* **TASK PROMPT**
Reproduce exactly, and only, the lines running from the start of the entries below to the line containing "A: The surface energy is 2.9 J/m².".

* **RECORDS FOR PROCESSING**
---+---

First-principles data

Q: What does PET-OMat-S (machine-learned potential) give for the (001) surface of TaW2 (C2/m) (18.2 Å film)?
A: The surface energy is 3.3 J/m².

Task: estimate the r²SCAN+D3(BJ)-ATM result for the (001) surface of LaAu (Pnma) (11.8 Å film) (remark: doubtful: it includes the strain energy of another functional's geometry).
Answer: surface energy 1.2 J/m²

Q: What does PET-OMat-S (machine-learned potential) give for the (1 0 0) Z-phase TaCrN surface (6.0 Å thick layer)?
A: The surface energy is 2.9 J/m².

Q: What does HISS give for the (1 0 0) Cd3SnSe4 surface (I-42m) (6.2 Å thick layer) (remark: doubtful: it includes the strain energy of another functional's geometry)?
A: The surface energy is 0.5 J/m².

Q: What does r²SCAN+SOC give for the (0 1 0) La2CuSn6 surface (Amm2) (8.9 Å thick layer)?
A: The surface energy is 0.8 J/m².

---+---

* **WRITTEN RESPONSE**
First-principles data

Q: What does PET-OMat-S (machine-learned potential) give for the (001) surface of TaW2 (C2/m) (18.2 Å film)?
A: The surface energy is 3.3 J/m².

Task: estimate the r²SCAN+D3(BJ)-ATM result for the (001) surface of LaAu (Pnma) (11.8 Å film) (remark: doubtful: it includes the strain energy of another functional's geometry).
Answer: surface energy 1.2 J/m²

Q: What does PET-OMat-S (machine-learned potential) give for the (1 0 0) Z-phase TaCrN surface (6.0 Å thick layer)?
A: The surface energy is 2.9 J/m².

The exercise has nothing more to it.